The lines below starting at the line containing "Calculations on an" and ending at the line containing "Calculations on Sr-doped" are to be repeated exactly, with both ends kept and nothing else added.

Saved entries:
____________
Calculated properties

Calculations on CNH$_{2}$ adsorbed on the Ir(111) surface with RPBE//rev-vdW-DF2 (remark: the same calculation in rev-vdW-DF2 missed its lab check) yield a ΔE$_{f}$ (vs. CH$_{4}$(g), NH$_{3}$(g), H$_{2}$(g)) of 1.20 eV.
Calculations on a free pair of neutral copper and niobium atoms (minimum-energy electronic state among those found) with scalar-relativistic r2SCAN yield a highest occupied orbital eigenvalue ε$_{H}$ at 1.3 Å of -4.11 eV, a highest occupied orbital eigenvalue ε$_{H}$ at 1.4 Å of -4.02 eV, a highest occupied orbital eigenvalue ε$_{H}$ at 1.5 Å of -3.85 eV, a highest occupied orbital eigenvalue ε$_{H}$ at 1.6 Å of -3.67 eV, a highest occupied orbital eigenvalue ε$_{H}$ at 1.8 Å of -3.94 eV and a highest occupied orbital eigenvalue ε$_{H}$ at 2 Å of -3.99 eV.
With DD-PBE0, we obtain for an O vacancy in amorphous InGaZnO4 of low density (5.53 g/cm³) (168-atom sample no. 2, Fermi level at the conduction band minimum, against ½O2) (remark: a learned potential made the glass; not checked against measurements) a defect formation energy at the lowest-energy site, q = +2 of 3.69 eV and a defect formation energy at the lowest-energy site, q = 0 of 2.92 eV.
With optB88-vdW//r2SCAN+rVV10, we obtain for the reaction Ru(C6H6)(chd) → C12H13Ru* + H* (by C-H scission; Ru(C6H6)(chd) = (benzene)(1,3-cyclohexadiene)ruthenium) at a full inhibitor layer of acetylacetone (enol) (bound by Hacac → C5H7O2* + ½ H2; 2.5 per nm²) on bare Ru(0001) (1.57 nm² cell) (remark: not checked against measurements; the inhibitors move aside, over an unknown barrier) an energy of the adsorbed products relative to the separated reactants of -0.05 eV.
Calculations on dissociative electron ionisation of an isolated MoH(CO)₃ molecule giving neutral Mo(CO)₃, H⁺ and 2 outgoing electrons with ωB97M-V//ωB97X-D3(BJ) (remark: not checked against measurements) yield a thermochemical threshold at 0 K of 15.31 eV.
Calculations on a nearest-neighbor O$_{\mathrm{i}}$–Si$_{\mathrm{Ga}}$ pair in beta-gallia (C2/m) (charge +1, on the Ga site with 4 O at 1.84 to 1.87 Å and the O site with 3 Ga at 1.84 to 1.94 Å, atom: O with 1 O at 1.44 Å and 1 Si at 1.65 Å, part of the defect) with HSE06 ΔSCF on r2SCAN geometries (remark: such values missed their lab check) yield a ΔE$_{B}$(O 1s) relative to the perfect-crystal O site average of 2.64 eV.
Calculations on an N atom (in a molecule with no bond to the surface; bonded to 2 C; accepting an H bond from O) of intact adsorbed pyridine on α-cristobalite SiO$_{2}$(101) surface with 2.4 OSi(CH3)3 and 2.4 OH groups per nm² (θ = 0.61 nm⁻²) with PBEsol ΔSCF on r2SCAN+rVV10 geometries (remark: not checked against measurements; one of several forms of this termination) yield a core-level N 1s binding-energy shift (relative to N bonded to 2 C in gaseous pyridine) of -0.13 eV.
Calculations on a substrate-free HfO$_{2}$ film 5 cation layers thick, cut parallel to the (111) plane of the non-polar Pbcn crystal (indexed with a = 4.9 Å, b = 5.7 Å, c = 5.2 Å, 2 × (O → 2 F) per 48 Å² surface cell on each side) with r2SCAN+rVV10 (remark: not checked against measurements; the k-mesh can miss a band edge) yield an IP (average of both sides) of 9.07 eV, an electron affinity averaged over both surfaces of 3.76 eV and a calculated bandgap energy (counting any surface states) of 5.31 eV.
Calculations on the gas-phase reaction Y(NEt2)3 → YH(NEt2)2 + EtN=CHMe with PBE0-D3(BJ) (remark: not checked against measurements; the saddle lies below the separated products) yield a H$_{TS}$ − H$_{reactants}$ at 298 K, single step of 98.1 kJ/mol and an entropy of activation at 298 K and 1 bar (one step) of 6 J/(mol K).
Calculations on Sr-doped polar orthorhombic HfO$_{2}$ (Pca2₁) with Sr on 3.12% of cation sites and charge-compensating vacancies on 1.56% of O sites ((111) layer biaxially strained by -3%, one Hf$_{31}$SrO$_{63}$ quasirandom cell, no configurational averaging) with r2SCAN+rVV10 yield a density ρ of 10.690 g/cm³ and an effective frequency of the polar phonons of 321 cm⁻¹.
Calculations on a substrate-free ZrO$_{2}$ film with a thickness of 8 cation layers, cut parallel to the (011) plane of the polar Pca21 crystal (polarization along c, 1 OH⁻ adsorbed on the positive surface and 1 H⁺ on the negative surface per 38 Å² cell) with r2SCAN+rVV10 (remark: not checked against measurements) yield a mean cation q$_{Bader}$ (cation layer 1 from the +P face) of 2.63 e, a mean cation q$_{Bader}$ (cation layer 2 from the +P face) of 2.66 e, a mean cation q$_{Bader}$ (cation layer 3 from the +P face) of 2.68 e, a mean cation q$_{Bader}$ (cation layer 4 from the +P face) of 2.67 e, a mean cation q$_{Bader}$ (cation layer 5 from the +P face) of 2.68 e and a mean cation q$_{Bader}$ (cation layer 6 from the +P face) of 2.68 e.
Calculations on the reaction Si3H8(g) → Si2H5* + SiH3* (dissociative adsorption) at the two atoms of one dimer (bare Si and bare Si) on hydrogen-passivated (2×1) reconstruction of the silicon (001) surface, outside the reaction site (slab model with a 2.36 nm² lateral cell) with transition-state theory on HSE06-D3(BJ)//r2SCAN+rVV10 with a CCSD(T) cluster correction (remark: r2SCAN+rVV10 missed its lab check on barriers; a lower path may exist) yield a log10 of the reaction rate per free site in s⁻¹ from the gas at 1 Torr and 400 °C of -0.8, a log10 of the reaction rate per free site in s⁻¹ from the gas at 1 Torr and 600 °C of -0.4, a log10 of the reaction rate per free site in s⁻¹ from the gas at 1 Torr and 800 °C of -0.1, a log10 of the reaction rate per free site in s⁻¹ from the gas at 1 Torr and 1000 °C of 0.1, a base-10 logarithm of the rate constant (s⁻¹) at 400 °C, with the adsorbed state as the initial state of 7.4 and a base-10 logarithm of the rate constant (s⁻¹) at 600 °C, with the adsorbed state as the initial state of 8.7.
With LAK on r2SCAN geometries, we obtain for an O atom (bonded to 3 Ga at 1.85 to 1.94 Å) in a-In–Ga–Zn–O with cation ratio In:Ga:Zn = 1:4:1 (non-defective cell, melt-quench realization 2) (remark: such values missed their lab check; a learned potential made the glass) a ¹⁷O quadrupolar coupling constant C_Q of 5.14 MHz.
With DD-r2SCAN, we obtain for Pt on Ga's site in wurtzite GaN (P63mc) (net spin 3 μB at charge 0 and 2 μB at charge -1) (remark: the carrier changes its orbital on the way; from an extrapolated curve; such barriers missed their lab check, and real ones can be far lower) an E$_{b}$,n (classical, CC diagram, q = 0 before capture) of 0.07 eV.
Calculations on F⁻-induced Si–O bond scission in the SiO$_{2}$ model cluster Si(OH)$_{3}$-OSi(OH)$_{3}$ in water (3 additional explicit water molecules, 1 M etchant, associative mechanism) with ωB97M-V/SMD//B3LYP-D4 (remark: this method missed its lab check) yield a G(reactant complex) − G(separated reactants) at 25 °C of -4.4 kJ/mol, an activation free energy from the separated reactants to the first transition state (Si–F bond formation) at 25 °C of 22.0 kJ/mol, a Gibbs free energy change for forming the intermediate adduct from the separated reactants at 25 °C of 8.9 kJ/mol, a G(TS2) − G(separated reactants) for the Si–O bond-breaking step at 25 °C of 49.9 kJ/mol and a relative free energy of the product complex (PC) at 25 °C, with the sum of the isolated reactants set to zero of 23.1 kJ/mol.
With r2SCAN+rVV10, we obtain for a free-standing (210) film of 3 cation layers cut from antipolar orthorhombic (Pbca) Hf0.5Zr0.5O2 (indexed on a 10.0 × 5.2 × 5.1 Å cell, Hf and Zr in alternate planes, bare) (remark: not checked against measurements; it may have no barrier to the lower form; only metastable) a layer-resolved ECoN averaged over both slab faces, cation layer 1 from the surface of 4.9 and a layer-resolved ECoN averaged over both slab faces, cation layer 2 from the surface of 6.6.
____________
ANSWER BELOW:
Calculations on an N atom (in a molecule with no bond to the surface; bonded to 2 C; accepting an H bond from O) of intact adsorbed pyridine on α-cristobalite SiO$_{2}$(101) surface with 2.4 OSi(CH3)3 and 2.4 OH groups per nm² (θ = 0.61 nm⁻²) with PBEsol ΔSCF on r2SCAN+rVV10 geometries (remark: not checked against measurements; one of several forms of this termination) yield a core-level N 1s binding-energy shift (relative to N bonded to 2 C in gaseous pyridine) of -0.13 eV.
Calculations on a substrate-free HfO$_{2}$ film 5 cation layers thick, cut parallel to the (111) plane of the non-polar Pbcn crystal (indexed with a = 4.9 Å, b = 5.7 Å, c = 5.2 Å, 2 × (O → 2 F) per 48 Å² surface cell on each side) with r2SCAN+rVV10 (remark: not checked against measurements; the k-mesh can miss a band edge) yield an IP (average of both sides) of 9.07 eV, an electron affinity averaged over both surfaces of 3.76 eV and a calculated bandgap energy (counting any surface states) of 5.31 eV.
Calculations on the gas-phase reaction Y(NEt2)3 → YH(NEt2)2 + EtN=CHMe with PBE0-D3(BJ) (remark: not checked against measurements; the saddle lies below the separated products) yield a H$_{TS}$ − H$_{reactants}$ at 298 K, single step of 98.1 kJ/mol and an entropy of activation at 298 K and 1 bar (one step) of 6 J/(mol K).
Calculations on Sr-doped polar orthorhombic HfO$_{2}$ (Pca2₁) with Sr on 3.12% of cation sites and charge-compensating vacancies on 1.56% of O sites ((111) layer biaxially strained by -3%, one Hf$_{31}$SrO$_{63}$ quasirandom cell, no configurational averaging) with r2SCAN+rVV10 yield a density ρ of 10.690 g/cm³ and an effective frequency of the polar phonons of 321 cm⁻¹.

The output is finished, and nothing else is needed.